§ What the task asks: After counting the lines below that hold the word "from", reply with the count and nothing else.

§ Excerpted data:

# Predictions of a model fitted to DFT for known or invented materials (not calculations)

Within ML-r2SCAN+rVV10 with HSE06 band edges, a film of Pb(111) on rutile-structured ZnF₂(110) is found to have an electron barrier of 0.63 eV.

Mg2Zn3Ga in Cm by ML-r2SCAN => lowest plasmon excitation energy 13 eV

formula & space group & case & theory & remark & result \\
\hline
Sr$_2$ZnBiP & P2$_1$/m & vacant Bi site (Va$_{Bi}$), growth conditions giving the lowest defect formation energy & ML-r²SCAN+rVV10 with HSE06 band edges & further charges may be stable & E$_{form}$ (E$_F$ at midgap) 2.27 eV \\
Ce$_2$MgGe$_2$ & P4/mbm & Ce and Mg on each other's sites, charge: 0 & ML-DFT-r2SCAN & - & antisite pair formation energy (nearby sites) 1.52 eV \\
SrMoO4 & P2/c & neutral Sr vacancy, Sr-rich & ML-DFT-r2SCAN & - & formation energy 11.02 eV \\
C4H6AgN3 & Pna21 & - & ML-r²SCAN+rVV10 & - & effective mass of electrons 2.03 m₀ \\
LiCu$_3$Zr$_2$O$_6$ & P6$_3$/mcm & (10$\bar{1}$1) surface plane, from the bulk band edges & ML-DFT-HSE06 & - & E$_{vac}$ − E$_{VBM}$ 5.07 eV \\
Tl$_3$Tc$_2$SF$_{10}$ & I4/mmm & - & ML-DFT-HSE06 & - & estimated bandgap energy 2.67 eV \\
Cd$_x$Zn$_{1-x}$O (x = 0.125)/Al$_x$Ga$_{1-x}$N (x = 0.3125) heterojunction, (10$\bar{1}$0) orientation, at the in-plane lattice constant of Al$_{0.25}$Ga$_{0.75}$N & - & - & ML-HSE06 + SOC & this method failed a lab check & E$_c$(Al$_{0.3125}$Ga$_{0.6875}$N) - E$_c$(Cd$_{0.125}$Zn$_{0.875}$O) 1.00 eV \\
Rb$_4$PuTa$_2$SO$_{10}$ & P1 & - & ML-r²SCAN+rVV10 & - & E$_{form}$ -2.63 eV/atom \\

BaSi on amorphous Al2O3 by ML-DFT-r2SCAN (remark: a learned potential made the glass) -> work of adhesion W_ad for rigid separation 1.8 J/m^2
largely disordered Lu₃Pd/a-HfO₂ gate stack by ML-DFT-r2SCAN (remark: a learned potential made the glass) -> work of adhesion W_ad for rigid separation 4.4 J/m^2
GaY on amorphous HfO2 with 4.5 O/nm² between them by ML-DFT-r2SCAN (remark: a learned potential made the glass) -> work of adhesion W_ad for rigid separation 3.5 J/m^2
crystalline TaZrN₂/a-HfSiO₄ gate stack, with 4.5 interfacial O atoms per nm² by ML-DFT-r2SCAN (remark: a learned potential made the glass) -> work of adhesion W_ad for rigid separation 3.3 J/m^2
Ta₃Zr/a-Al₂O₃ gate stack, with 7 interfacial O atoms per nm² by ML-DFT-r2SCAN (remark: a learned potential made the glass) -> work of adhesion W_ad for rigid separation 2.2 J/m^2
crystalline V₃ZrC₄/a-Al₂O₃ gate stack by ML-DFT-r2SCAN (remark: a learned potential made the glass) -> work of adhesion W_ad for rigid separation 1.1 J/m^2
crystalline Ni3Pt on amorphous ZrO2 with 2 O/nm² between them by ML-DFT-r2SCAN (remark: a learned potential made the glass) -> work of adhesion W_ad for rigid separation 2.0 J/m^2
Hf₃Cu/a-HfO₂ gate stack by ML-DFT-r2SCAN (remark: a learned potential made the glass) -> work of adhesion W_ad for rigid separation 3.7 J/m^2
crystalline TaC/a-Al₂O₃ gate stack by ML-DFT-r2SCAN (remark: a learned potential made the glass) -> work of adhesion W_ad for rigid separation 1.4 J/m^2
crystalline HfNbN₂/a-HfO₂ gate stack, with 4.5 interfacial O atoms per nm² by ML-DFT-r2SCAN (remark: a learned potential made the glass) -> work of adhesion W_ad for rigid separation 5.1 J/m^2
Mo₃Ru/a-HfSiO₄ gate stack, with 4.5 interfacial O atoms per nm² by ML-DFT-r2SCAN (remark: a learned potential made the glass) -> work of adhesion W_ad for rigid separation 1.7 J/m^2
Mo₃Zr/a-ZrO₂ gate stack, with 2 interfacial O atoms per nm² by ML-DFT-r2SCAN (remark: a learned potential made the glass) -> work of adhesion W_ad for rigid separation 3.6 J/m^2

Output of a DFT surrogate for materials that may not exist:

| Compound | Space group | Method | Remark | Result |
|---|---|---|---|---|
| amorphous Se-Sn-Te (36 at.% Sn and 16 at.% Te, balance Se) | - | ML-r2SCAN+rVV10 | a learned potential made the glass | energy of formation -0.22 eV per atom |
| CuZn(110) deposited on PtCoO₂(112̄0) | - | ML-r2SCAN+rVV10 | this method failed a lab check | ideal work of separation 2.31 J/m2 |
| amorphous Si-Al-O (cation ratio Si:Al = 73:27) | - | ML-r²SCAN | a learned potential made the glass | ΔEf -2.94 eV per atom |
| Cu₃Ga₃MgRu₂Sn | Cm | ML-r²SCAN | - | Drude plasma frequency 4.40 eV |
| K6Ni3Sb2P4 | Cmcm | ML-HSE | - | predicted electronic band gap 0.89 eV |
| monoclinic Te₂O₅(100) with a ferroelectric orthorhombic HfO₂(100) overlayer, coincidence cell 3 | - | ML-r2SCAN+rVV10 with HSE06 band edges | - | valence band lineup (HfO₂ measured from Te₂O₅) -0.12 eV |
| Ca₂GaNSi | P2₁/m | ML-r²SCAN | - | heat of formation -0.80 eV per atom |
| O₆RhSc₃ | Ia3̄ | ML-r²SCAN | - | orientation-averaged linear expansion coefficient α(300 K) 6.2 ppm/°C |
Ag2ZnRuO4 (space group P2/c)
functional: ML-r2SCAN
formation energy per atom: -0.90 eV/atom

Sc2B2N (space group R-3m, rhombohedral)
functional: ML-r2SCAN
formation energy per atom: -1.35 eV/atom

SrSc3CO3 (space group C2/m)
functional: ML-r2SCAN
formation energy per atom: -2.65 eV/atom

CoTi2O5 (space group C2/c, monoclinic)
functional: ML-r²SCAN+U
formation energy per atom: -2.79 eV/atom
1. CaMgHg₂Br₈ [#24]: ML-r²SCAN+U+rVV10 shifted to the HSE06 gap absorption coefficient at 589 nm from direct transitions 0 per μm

§ Result for this exercise: 3